Line count for "doping": state how many lines of the data below include it, and output nothing more.

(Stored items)
Content starts

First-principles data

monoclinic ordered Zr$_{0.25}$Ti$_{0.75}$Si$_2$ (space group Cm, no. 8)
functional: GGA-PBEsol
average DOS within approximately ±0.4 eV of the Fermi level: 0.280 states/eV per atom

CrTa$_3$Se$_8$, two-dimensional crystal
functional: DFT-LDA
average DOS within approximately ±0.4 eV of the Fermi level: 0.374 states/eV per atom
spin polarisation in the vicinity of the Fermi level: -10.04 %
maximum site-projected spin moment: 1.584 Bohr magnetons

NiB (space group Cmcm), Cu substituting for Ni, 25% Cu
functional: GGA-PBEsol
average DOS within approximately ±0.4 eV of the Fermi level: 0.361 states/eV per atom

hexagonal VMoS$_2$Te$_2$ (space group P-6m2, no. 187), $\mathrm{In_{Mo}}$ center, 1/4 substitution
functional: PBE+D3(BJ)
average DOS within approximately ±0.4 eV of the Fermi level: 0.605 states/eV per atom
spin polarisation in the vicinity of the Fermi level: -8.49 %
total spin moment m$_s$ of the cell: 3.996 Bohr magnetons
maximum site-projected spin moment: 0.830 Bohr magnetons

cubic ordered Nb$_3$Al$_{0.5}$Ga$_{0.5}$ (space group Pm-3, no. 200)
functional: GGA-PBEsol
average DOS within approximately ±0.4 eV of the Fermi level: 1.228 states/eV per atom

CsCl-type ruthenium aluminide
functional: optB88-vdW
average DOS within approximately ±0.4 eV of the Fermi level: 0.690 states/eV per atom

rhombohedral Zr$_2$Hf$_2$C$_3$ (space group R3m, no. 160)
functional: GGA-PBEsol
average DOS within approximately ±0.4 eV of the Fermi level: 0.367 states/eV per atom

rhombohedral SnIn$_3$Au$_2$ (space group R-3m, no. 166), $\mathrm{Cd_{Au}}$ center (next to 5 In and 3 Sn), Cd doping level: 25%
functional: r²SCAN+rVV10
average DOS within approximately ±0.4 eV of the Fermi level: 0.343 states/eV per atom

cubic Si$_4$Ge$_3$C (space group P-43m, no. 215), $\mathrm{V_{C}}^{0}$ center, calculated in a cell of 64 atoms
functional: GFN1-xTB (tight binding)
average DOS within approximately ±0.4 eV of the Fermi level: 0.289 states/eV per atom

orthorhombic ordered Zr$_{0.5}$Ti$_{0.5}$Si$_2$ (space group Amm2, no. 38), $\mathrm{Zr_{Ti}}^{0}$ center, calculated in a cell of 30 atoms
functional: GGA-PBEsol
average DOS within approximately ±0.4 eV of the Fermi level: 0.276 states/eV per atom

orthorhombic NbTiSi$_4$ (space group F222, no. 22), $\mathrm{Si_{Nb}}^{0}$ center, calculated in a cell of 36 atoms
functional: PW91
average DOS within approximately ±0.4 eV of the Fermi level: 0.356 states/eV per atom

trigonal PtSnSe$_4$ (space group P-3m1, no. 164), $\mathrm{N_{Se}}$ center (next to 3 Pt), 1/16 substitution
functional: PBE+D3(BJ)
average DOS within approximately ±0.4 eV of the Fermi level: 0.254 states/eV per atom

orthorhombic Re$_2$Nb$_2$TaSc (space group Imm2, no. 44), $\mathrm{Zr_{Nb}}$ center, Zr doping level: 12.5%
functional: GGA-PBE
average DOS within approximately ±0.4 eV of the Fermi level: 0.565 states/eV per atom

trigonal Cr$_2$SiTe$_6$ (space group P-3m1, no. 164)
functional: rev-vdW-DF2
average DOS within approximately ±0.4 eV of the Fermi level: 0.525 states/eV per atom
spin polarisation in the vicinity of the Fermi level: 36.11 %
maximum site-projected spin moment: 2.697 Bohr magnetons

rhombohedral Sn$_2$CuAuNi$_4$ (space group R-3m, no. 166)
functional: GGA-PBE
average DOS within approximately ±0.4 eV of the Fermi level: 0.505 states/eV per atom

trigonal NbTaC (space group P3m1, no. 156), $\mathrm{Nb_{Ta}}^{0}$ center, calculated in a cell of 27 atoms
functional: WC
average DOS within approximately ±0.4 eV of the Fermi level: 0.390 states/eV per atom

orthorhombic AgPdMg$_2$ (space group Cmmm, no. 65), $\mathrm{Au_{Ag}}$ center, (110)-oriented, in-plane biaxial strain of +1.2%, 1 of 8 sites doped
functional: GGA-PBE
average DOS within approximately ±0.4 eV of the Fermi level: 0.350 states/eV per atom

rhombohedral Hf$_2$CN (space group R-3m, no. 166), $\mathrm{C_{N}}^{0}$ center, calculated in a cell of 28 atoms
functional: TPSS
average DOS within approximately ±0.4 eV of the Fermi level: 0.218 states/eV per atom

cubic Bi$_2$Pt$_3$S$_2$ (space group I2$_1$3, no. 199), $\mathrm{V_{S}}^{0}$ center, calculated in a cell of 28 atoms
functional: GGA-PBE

Content ends

EXERCISE ANSWER: 2